§ **Goal of the exercise**
Return, from the data below, each line that contains the word "found".

Collected data entries:

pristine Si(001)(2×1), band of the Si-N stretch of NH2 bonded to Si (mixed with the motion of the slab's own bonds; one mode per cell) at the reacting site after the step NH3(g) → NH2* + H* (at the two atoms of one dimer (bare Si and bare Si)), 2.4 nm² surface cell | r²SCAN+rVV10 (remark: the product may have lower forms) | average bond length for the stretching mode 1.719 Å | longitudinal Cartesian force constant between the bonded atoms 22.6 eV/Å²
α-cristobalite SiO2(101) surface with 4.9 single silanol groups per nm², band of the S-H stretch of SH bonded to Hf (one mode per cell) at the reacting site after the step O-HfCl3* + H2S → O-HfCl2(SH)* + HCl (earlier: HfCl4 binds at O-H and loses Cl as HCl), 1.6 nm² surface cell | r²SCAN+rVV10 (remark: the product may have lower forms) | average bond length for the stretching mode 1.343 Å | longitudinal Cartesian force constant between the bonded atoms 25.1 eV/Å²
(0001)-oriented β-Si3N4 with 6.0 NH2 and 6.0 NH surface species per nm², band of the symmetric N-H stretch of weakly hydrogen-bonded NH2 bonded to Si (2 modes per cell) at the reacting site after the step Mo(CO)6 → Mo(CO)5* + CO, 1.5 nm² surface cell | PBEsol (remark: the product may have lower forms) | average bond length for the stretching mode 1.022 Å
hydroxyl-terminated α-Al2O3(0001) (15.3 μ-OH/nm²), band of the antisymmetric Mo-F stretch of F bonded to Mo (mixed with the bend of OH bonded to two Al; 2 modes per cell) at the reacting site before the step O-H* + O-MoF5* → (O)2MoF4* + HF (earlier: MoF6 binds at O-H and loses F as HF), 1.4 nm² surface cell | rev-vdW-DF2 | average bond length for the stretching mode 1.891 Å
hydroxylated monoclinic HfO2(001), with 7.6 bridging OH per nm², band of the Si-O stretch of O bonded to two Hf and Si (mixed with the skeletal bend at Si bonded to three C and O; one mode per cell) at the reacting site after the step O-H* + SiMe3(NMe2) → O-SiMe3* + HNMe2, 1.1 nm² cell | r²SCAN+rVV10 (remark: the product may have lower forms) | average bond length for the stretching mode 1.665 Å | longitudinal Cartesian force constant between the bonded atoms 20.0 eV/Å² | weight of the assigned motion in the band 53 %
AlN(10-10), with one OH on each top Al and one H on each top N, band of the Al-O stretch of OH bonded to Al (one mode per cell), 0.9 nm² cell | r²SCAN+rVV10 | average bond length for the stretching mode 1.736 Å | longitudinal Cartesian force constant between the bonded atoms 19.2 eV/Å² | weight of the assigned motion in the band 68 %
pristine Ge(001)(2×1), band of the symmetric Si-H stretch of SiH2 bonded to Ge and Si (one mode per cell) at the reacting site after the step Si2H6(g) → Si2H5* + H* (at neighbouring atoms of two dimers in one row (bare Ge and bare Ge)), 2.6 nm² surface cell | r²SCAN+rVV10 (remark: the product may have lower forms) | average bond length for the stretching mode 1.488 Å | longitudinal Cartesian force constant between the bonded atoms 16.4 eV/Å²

==

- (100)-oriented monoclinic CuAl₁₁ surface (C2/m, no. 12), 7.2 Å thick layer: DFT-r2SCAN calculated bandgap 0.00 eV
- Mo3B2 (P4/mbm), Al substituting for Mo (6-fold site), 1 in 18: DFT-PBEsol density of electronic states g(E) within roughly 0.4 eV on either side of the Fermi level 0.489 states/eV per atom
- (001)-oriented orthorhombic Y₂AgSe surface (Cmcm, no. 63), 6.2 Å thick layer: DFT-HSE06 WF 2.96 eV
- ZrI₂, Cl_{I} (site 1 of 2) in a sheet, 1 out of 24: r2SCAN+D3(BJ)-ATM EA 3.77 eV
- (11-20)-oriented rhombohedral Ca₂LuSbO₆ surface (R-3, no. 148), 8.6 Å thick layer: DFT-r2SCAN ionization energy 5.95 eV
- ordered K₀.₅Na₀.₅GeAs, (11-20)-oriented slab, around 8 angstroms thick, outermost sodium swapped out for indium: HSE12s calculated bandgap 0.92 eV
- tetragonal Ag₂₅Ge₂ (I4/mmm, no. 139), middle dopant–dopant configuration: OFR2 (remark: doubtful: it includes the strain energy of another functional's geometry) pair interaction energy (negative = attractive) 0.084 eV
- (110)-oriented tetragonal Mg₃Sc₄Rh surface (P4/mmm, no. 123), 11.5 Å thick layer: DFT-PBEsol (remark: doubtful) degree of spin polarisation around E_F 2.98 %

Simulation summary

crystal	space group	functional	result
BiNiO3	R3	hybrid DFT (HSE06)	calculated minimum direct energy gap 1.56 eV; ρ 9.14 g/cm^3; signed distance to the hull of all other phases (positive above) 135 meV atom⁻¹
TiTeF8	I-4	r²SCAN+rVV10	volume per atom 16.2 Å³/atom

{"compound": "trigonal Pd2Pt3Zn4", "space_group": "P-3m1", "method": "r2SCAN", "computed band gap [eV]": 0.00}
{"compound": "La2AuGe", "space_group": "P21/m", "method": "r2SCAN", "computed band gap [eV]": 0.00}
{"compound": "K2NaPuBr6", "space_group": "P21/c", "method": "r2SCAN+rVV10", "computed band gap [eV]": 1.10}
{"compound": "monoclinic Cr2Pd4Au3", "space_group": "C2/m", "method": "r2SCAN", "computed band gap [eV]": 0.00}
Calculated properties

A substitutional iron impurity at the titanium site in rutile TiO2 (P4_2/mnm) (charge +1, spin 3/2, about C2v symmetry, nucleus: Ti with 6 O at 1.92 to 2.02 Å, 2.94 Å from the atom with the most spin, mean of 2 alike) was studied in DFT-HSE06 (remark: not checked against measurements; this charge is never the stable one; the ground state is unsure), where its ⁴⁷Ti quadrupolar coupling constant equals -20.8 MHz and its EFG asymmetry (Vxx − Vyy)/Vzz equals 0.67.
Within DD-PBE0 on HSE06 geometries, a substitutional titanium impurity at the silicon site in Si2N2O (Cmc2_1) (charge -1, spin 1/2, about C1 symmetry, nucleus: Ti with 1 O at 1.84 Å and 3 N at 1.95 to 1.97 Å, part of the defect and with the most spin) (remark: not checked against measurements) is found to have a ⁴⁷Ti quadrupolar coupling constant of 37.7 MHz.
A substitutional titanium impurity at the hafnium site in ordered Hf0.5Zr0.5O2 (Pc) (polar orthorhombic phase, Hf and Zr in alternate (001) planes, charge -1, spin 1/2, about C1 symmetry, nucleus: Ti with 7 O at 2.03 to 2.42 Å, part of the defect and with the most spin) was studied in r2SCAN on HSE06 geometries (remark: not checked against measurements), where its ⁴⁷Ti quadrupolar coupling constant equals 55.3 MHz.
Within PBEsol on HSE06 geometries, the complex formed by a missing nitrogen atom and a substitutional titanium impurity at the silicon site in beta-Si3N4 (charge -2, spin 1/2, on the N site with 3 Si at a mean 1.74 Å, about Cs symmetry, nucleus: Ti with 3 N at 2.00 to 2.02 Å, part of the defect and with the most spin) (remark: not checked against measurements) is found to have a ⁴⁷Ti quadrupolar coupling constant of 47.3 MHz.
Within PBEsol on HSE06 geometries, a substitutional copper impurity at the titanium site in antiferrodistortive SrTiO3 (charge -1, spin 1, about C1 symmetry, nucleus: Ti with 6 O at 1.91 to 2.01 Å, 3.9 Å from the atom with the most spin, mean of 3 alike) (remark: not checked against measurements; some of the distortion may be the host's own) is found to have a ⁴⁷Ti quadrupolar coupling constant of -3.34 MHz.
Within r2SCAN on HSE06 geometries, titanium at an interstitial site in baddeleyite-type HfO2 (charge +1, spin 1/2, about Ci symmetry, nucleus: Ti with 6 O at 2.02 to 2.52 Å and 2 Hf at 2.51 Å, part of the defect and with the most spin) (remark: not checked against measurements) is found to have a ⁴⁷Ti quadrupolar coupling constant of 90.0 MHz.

§ **Result**
Within DD-PBE0 on HSE06 geometries, a substitutional titanium impurity at the silicon site in Si2N2O (Cmc2_1) (charge -1, spin 1/2, about C1 symmetry, nucleus: Ti with 1 O at 1.84 Å and 3 N at 1.95 to 1.97 Å, part of the defect and with the most spin) (remark: not checked against measurements) is found to have a ⁴⁷Ti quadrupolar coupling constant of 37.7 MHz.
Within PBEsol on HSE06 geometries, the complex formed by a missing nitrogen atom and a substitutional titanium impurity at the silicon site in beta-Si3N4 (charge -2, spin 1/2, on the N site with 3 Si at a mean 1.74 Å, about Cs symmetry, nucleus: Ti with 3 N at 2.00 to 2.02 Å, part of the defect and with the most spin) (remark: not checked against measurements) is found to have a ⁴⁷Ti quadrupolar coupling constant of 47.3 MHz.
Within PBEsol on HSE06 geometries, a substitutional copper impurity at the titanium site in antiferrodistortive SrTiO3 (charge -1, spin 1, about C1 symmetry, nucleus: Ti with 6 O at 1.91 to 2.01 Å, 3.9 Å from the atom with the most spin, mean of 3 alike) (remark: not checked against measurements; some of the distortion may be the host's own) is found to have a ⁴⁷Ti quadrupolar coupling constant of -3.34 MHz.
Within r2SCAN on HSE06 geometries, titanium at an interstitial site in baddeleyite-type HfO2 (charge +1, spin 1/2, about Ci symmetry, nucleus: Ti with 6 O at 2.02 to 2.52 Å and 2 Hf at 2.51 Å, part of the defect and with the most spin) (remark: not checked against measurements) is found to have a ⁴⁷Ti quadrupolar coupling constant of 90.0 MHz.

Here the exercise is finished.